● Your objective:
Exactly as they appear below, repeat the lines from the one with "C3H20N4O10 [Fmm2], 2" through the one with "Sn5C4O [R-3m]; MACE-MPA-0", and no others.

● Study material:
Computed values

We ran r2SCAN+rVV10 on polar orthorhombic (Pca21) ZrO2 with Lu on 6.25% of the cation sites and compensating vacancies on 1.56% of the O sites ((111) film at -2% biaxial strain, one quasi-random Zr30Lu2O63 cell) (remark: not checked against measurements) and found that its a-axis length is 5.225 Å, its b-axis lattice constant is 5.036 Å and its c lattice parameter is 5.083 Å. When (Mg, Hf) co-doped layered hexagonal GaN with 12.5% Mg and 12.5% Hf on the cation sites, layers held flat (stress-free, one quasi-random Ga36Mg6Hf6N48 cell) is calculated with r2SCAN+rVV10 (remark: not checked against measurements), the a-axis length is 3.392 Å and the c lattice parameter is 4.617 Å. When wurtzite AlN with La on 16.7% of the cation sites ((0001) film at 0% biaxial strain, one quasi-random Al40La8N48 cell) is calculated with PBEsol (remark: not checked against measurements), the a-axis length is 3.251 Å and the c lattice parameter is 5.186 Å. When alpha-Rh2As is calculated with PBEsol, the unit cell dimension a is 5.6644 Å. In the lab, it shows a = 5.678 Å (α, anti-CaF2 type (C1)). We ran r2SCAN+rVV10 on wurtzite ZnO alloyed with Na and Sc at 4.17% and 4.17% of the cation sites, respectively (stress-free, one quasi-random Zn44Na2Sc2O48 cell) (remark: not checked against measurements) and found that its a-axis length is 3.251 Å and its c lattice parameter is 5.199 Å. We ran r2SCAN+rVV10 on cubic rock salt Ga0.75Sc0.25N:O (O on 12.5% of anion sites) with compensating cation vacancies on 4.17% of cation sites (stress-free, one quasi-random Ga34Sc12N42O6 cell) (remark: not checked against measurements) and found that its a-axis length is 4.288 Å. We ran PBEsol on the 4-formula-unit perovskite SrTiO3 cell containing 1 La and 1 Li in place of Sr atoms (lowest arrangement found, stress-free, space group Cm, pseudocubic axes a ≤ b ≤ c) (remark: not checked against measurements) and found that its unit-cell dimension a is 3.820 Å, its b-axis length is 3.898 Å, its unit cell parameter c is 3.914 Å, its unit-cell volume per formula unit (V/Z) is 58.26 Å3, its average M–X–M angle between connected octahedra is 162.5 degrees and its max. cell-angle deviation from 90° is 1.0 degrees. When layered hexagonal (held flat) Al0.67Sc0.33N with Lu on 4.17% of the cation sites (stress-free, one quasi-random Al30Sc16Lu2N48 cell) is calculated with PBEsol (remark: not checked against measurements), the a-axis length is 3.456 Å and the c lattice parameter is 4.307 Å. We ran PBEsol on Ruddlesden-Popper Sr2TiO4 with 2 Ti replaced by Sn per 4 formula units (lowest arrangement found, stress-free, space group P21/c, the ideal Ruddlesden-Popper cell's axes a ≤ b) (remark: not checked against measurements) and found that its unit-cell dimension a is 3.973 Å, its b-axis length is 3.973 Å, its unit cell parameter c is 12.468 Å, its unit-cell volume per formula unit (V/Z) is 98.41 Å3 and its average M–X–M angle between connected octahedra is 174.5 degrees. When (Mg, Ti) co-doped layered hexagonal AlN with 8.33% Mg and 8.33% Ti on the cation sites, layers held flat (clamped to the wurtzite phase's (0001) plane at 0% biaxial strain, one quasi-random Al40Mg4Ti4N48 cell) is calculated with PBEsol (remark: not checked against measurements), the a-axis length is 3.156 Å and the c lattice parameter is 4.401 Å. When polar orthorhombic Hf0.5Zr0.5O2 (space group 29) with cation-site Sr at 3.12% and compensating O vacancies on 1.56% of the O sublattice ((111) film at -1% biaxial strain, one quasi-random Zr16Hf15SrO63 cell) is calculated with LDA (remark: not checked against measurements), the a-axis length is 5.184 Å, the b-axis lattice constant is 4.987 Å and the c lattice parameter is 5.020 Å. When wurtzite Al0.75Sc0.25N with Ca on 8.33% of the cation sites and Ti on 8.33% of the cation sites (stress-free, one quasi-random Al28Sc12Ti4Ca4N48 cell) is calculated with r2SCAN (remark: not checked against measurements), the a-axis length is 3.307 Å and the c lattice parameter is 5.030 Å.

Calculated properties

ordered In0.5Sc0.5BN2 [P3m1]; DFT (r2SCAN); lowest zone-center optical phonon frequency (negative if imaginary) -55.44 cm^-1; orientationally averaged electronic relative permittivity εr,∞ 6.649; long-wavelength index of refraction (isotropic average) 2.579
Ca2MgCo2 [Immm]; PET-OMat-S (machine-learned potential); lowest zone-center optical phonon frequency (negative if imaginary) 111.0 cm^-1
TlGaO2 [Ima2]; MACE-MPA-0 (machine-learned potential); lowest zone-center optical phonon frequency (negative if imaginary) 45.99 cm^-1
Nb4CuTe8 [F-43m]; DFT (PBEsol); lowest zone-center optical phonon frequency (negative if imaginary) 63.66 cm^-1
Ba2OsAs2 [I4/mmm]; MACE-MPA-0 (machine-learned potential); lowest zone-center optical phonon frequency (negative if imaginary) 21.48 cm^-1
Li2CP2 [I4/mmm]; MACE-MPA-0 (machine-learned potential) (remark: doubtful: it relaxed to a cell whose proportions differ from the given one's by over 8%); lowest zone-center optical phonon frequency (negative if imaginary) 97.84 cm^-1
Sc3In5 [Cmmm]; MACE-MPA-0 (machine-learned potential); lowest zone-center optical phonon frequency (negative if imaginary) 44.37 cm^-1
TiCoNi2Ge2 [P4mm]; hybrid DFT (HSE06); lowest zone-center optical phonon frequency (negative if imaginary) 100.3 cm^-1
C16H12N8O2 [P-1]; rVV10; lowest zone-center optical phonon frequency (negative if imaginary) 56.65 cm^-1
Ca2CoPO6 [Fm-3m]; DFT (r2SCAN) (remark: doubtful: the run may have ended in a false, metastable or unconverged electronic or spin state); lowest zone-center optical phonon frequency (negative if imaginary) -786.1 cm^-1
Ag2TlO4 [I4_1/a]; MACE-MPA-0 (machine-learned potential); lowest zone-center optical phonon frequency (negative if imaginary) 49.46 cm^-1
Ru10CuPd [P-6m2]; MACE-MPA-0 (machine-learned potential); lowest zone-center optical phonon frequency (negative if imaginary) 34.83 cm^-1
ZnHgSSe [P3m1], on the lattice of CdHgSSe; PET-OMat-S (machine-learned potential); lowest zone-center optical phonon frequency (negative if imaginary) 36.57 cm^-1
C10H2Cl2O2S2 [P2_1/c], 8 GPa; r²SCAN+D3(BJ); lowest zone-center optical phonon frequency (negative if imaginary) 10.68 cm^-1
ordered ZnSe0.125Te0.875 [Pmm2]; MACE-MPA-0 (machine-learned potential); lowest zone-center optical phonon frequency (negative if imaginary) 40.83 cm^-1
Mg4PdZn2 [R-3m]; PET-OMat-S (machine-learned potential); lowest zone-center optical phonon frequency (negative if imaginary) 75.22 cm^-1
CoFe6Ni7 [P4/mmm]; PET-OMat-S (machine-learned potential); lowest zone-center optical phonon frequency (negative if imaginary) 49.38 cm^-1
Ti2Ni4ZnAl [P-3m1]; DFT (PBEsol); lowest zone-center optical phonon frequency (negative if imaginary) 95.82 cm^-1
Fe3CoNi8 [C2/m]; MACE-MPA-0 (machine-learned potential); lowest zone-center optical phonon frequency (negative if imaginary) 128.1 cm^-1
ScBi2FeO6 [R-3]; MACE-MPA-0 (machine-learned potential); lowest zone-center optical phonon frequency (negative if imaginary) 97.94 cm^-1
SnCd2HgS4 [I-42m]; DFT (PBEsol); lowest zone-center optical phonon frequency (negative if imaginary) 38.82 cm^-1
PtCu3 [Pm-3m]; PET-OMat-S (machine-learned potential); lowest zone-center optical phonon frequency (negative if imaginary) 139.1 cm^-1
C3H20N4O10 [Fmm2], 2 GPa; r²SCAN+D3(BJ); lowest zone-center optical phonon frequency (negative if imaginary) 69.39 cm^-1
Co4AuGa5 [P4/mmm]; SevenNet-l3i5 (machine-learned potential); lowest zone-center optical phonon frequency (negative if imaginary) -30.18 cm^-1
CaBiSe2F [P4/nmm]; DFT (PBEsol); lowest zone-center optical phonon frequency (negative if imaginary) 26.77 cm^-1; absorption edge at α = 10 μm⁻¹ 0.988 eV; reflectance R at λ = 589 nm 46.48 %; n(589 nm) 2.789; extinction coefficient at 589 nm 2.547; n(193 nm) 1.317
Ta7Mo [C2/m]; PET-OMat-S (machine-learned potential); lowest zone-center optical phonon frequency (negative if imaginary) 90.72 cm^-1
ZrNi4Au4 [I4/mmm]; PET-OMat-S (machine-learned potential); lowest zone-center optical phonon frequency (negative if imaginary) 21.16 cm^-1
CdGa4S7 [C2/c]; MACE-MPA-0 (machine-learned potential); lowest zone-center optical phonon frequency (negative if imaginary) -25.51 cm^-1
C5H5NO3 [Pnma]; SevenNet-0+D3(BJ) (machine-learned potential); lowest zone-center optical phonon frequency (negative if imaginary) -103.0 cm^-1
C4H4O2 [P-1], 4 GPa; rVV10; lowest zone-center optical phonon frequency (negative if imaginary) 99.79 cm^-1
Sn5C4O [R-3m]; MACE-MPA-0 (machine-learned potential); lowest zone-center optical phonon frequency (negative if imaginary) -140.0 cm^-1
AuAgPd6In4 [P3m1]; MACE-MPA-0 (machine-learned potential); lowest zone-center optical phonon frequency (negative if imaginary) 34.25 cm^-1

● Written solution:
C3H20N4O10 [Fmm2], 2 GPa; r²SCAN+D3(BJ); lowest zone-center optical phonon frequency (negative if imaginary) 69.39 cm^-1
Co4AuGa5 [P4/mmm]; SevenNet-l3i5 (machine-learned potential); lowest zone-center optical phonon frequency (negative if imaginary) -30.18 cm^-1
CaBiSe2F [P4/nmm]; DFT (PBEsol); lowest zone-center optical phonon frequency (negative if imaginary) 26.77 cm^-1; absorption edge at α = 10 μm⁻¹ 0.988 eV; reflectance R at λ = 589 nm 46.48 %; n(589 nm) 2.789; extinction coefficient at 589 nm 2.547; n(193 nm) 1.317
Ta7Mo [C2/m]; PET-OMat-S (machine-learned potential); lowest zone-center optical phonon frequency (negative if imaginary) 90.72 cm^-1
ZrNi4Au4 [I4/mmm]; PET-OMat-S (machine-learned potential); lowest zone-center optical phonon frequency (negative if imaginary) 21.16 cm^-1
CdGa4S7 [C2/c]; MACE-MPA-0 (machine-learned potential); lowest zone-center optical phonon frequency (negative if imaginary) -25.51 cm^-1
C5H5NO3 [Pnma]; SevenNet-0+D3(BJ) (machine-learned potential); lowest zone-center optical phonon frequency (negative if imaginary) -103.0 cm^-1
C4H4O2 [P-1], 4 GPa; rVV10; lowest zone-center optical phonon frequency (negative if imaginary) 99.79 cm^-1
Sn5C4O [R-3m]; MACE-MPA-0 (machine-learned potential); lowest zone-center optical phonon frequency (negative if imaginary) -140.0 cm^-1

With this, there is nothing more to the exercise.